ABOUT THIS TASK ->
Your response should consist solely of the lines from the one containing "We ran an ML" through the end of the data, copied exactly.

DATA RECORDS ->
Estimates from a network trained on simulations for real and hypothetical materials:

We ran ML-r2SCAN+U on monoclinic Cu₆Al₇GeO₁₅(OH) [Pm] and found that its shear modulus is 68 GPa.
When Ge₇Te₂₃Se₇₀ glass (at.%) is calculated with ML-r²SCAN (remark: a learned potential made the glass), the zero-frequency dielectric constant is 14.3.
When amorphous Si34Hf30Sr22La14 oxide is calculated with ML-r2SCAN with HSE06's shift (remark: a learned potential made the glass; this method failed a lab check), the predicted Eg (Tauc) is 5.95 eV.
When Y2AgAuS4 [P-6m2] is calculated with ML-r2SCAN+rVV10, the Tr(κL)/3 of the isotopically pure material at room temperature (BTE, r2SCAN functional) is 3.9 W/m-K.
When a dilute Si solute on C's site in C [P63/mmc] is calculated with ML-r2SCAN+rVV10, the heat of solution with respect to the pure elemental solute is 2.95 eV.
We ran ML-r²SCAN on the (0001) hexagonal BaZn₂Sn surface [P6₃/mmc] and found that its work function is 1.72 eV.
We ran ML-r2SCAN+rVV10 with HSE06 band edges on tetragonal PtO₂(110) on a tetragonal Sr₂ZnN₂(001) substrate (remark: this method failed a lab check) and found that its n-SBH is 1.17 eV.
We ran ML-r2SCAN+rVV10 on Co(0001) bonded to BN(0001) (layered boron nitride type) (remark: this method failed a lab check) and found that its ideal work of separation (W_sep) is 0.46 J/m².
We ran ML-r2SCAN+rVV10 on triclinic Te₆H₁₀N₄O₈Be₂Zn [P1̄] (remark: without LO-TO splitting) and found that its highest optical phonon frequency at Γ is 3775 cm^-1.
When hexagonal NiZn₂ [P6₃/mmc] is calculated with ML-LDA, the shear modulus is 55 GPa.
We ran ML-r2SCAN+rVV10 on Ag47InS24 [Amm2] and found that its heat of formation is -0.13 eV per atom.
We ran ML-r2SCAN+rVV10 on two-layer As₃Te₄ (remark: this method failed a lab check) and found that its interfacial work of separation is 0.363 J/m².
When Al0.4375Ga0.5625As/In0.0625Al0.9375As on InP(001) is calculated with ML-HSE06 + SOC (remark: this method failed a lab check), the conduction band discontinuity ΔEc (positive if higher in In₀.₀₆₂₅Al₀.₉₃₇₅As) is 0.01 eV.
We ran ML-r2SCAN+rVV10 on monoclinic C₂₆H₃₉Cl₂N₂O₄Tl [C2] and found that its hole mass is 12.9 m_0.
We ran ML-r²SCAN on Tl solute in Ru at 550 K and found that its Gibbs free energy of grain boundary segregation is -0.97 eV.
We ran ML-r²SCAN on amorphous SiO₂/HfO₂ with a mixed-oxide dipole layer (75% Zr, 25% Pa) (remark: a learned potential made the glass; this method failed a lab check; the HfO2 is largely crystalline) and found that its Vth change is -0.096 V.
When monoclinic NiSiS₂ [C2] is calculated with ML-r²SCAN, the optical permittivity ε_opt is 12.9.
We ran ML-r2SCAN+rVV10 on melt-quenched amorphous SiO₂-MgO-HfO₂-ZrO₂ (molar ratio 32:30:23:15) (remark: a learned potential made the glass) and found that its mass density ρm is 4.91 g/cm^3.
We ran an ML model of a dielectric-dependent hybrid + SOC on the KTa₀.₅Sb₀.₅O₃–NaTa₀.₂₅Sb₀.₇₅O₃ heterointerface, coherently strained to (001)-oriented La₀.₅Y₀.₅ScO₃ (remark: this method failed a lab check) and found that its valence band discontinuity ΔEv (positive if higher in KTa₀.₅Sb₀.₅O₃) is 0.00 eV.
When monoclinic Nb₂Se [C2/m] is calculated with ML-PBEsol, the heat of formation is -0.61 eV per atom.
We ran ML-r²SCAN on monoclinic MnNbH₄ [P2₁/c] and found that its predicted band gap is 0.00 eV.
When rhombohedral BeAl₂SiHgO₇ [R3] is calculated with ML-r²SCAN, the optical permittivity ε_opt is 3.14.
When the (023) orthorhombic CsDyCdTe₃ surface [Cmcm] (from the bulk band edges) is calculated with ML-r2SCAN+rVV10 (remark: 4f levels left out), the VBM depth below vacuum is 4.53 eV.
We ran ML-r²SCAN on the (103) tetragonal Mn₁₀Bi₄O₃ surface [I4/mmm] and found that its work function is 3.92 eV.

ML estimates for materials that may not exist:

| formula | space group | method | predicted band gap [eV] |
|---|---|---|---|
| potassium sodium mercury arsenide K2Na2HgAs2 | No. 166 | ML-r²SCAN+rVV10 | 0.97 |
| NiPt5 | P-62m | ML-r2SCAN | 0.00 |
| cerium rhodium aluminum silicide Ce2Rh5AlSi2 | No. 127 | ML-r2SCAN | 0.00 |
| chromium silver tin chloride CrAgSnCl6 | No. 4 | ML-r²SCAN+rVV10 | 1.47 |
| Cs-Mn-Zn compound Cs2MnZn3 | No. 12 | ML-r²SCAN+rVV10 | 0.00 |
| scandium titanium oxide ScTiO2 | No. 123 | ML-r²SCAN+rVV10 | 0.00 |
| ordered HgTe0.5S0.5 | No. 115 | ML-r²SCAN+rVV10 | 0.00 |
| zirconium titanium vanadium hydride Zr3Ti4VH8 | No. 69 | ML-PBEsol | 0.00 |
| calcium titanium niobium oxide Ca2Ti3Nb4O18 | No. 14 | ML-r2SCAN | 3.06 |
| Ba2RhS | Amm2 | ML-r2SCAN | 0.00 |
| calcium gallium silicide Ca3Ga2Si3 | No. 63 | ML-r2SCAN | 0.00 |
| V-Mn-Sc compound V8MnSc2 | No. 12 | ML-r2SCAN | 0.00 |
| mercury zinc selenide HgZn2Se3 | No. 119 | ML-r²SCAN+rVV10 | 0.77 |
| Be3B7N7S3 | No. 147 | ML-r2SCAN | 3.03 |
| rubidium neptunium fluoride Rb4NpF10 | No. 87 | ML-r²SCAN+U | 0.86 |
| Cs4Li2Al3In3Te12 | No. 5 | ML-r²SCAN+rVV10 | 1.94 |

REPLY ->
We ran an ML model of a dielectric-dependent hybrid + SOC on the KTa₀.₅Sb₀.₅O₃–NaTa₀.₂₅Sb₀.₇₅O₃ heterointerface, coherently strained to (001)-oriented La₀.₅Y₀.₅ScO₃ (remark: this method failed a lab check) and found that its valence band discontinuity ΔEv (positive if higher in KTa₀.₅Sb₀.₅O₃) is 0.00 eV.
When monoclinic Nb₂Se [C2/m] is calculated with ML-PBEsol, the heat of formation is -0.61 eV per atom.
We ran ML-r²SCAN on monoclinic MnNbH₄ [P2₁/c] and found that its predicted band gap is 0.00 eV.
When rhombohedral BeAl₂SiHgO₇ [R3] is calculated with ML-r²SCAN, the optical permittivity ε_opt is 3.14.
When the (023) orthorhombic CsDyCdTe₃ surface [Cmcm] (from the bulk band edges) is calculated with ML-r2SCAN+rVV10 (remark: 4f levels left out), the VBM depth below vacuum is 4.53 eV.
We ran ML-r²SCAN on the (103) tetragonal Mn₁₀Bi₄O₃ surface [I4/mmm] and found that its work function is 3.92 eV.

ML estimates for materials that may not exist:

| formula | space group | method | predicted band gap [eV] |
|---|---|---|---|
| potassium sodium mercury arsenide K2Na2HgAs2 | No. 166 | ML-r²SCAN+rVV10 | 0.97 |
| NiPt5 | P-62m | ML-r2SCAN | 0.00 |
| cerium rhodium aluminum silicide Ce2Rh5AlSi2 | No. 127 | ML-r2SCAN | 0.00 |
| chromium silver tin chloride CrAgSnCl6 | No. 4 | ML-r²SCAN+rVV10 | 1.47 |
| Cs-Mn-Zn compound Cs2MnZn3 | No. 12 | ML-r²SCAN+rVV10 | 0.00 |
| scandium titanium oxide ScTiO2 | No. 123 | ML-r²SCAN+rVV10 | 0.00 |
| ordered HgTe0.5S0.5 | No. 115 | ML-r²SCAN+rVV10 | 0.00 |
| zirconium titanium vanadium hydride Zr3Ti4VH8 | No. 69 | ML-PBEsol | 0.00 |
| calcium titanium niobium oxide Ca2Ti3Nb4O18 | No. 14 | ML-r2SCAN | 3.06 |
| Ba2RhS | Amm2 | ML-r2SCAN | 0.00 |
| calcium gallium silicide Ca3Ga2Si3 | No. 63 | ML-r2SCAN | 0.00 |
| V-Mn-Sc compound V8MnSc2 | No. 12 | ML-r2SCAN | 0.00 |
| mercury zinc selenide HgZn2Se3 | No. 119 | ML-r²SCAN+rVV10 | 0.77 |
| Be3B7N7S3 | No. 147 | ML-r2SCAN | 3.03 |
| rubidium neptunium fluoride Rb4NpF10 | No. 87 | ML-r²SCAN+U | 0.86 |
| Cs4Li2Al3In3Te12 | No. 5 | ML-r²SCAN+rVV10 | 1.94 |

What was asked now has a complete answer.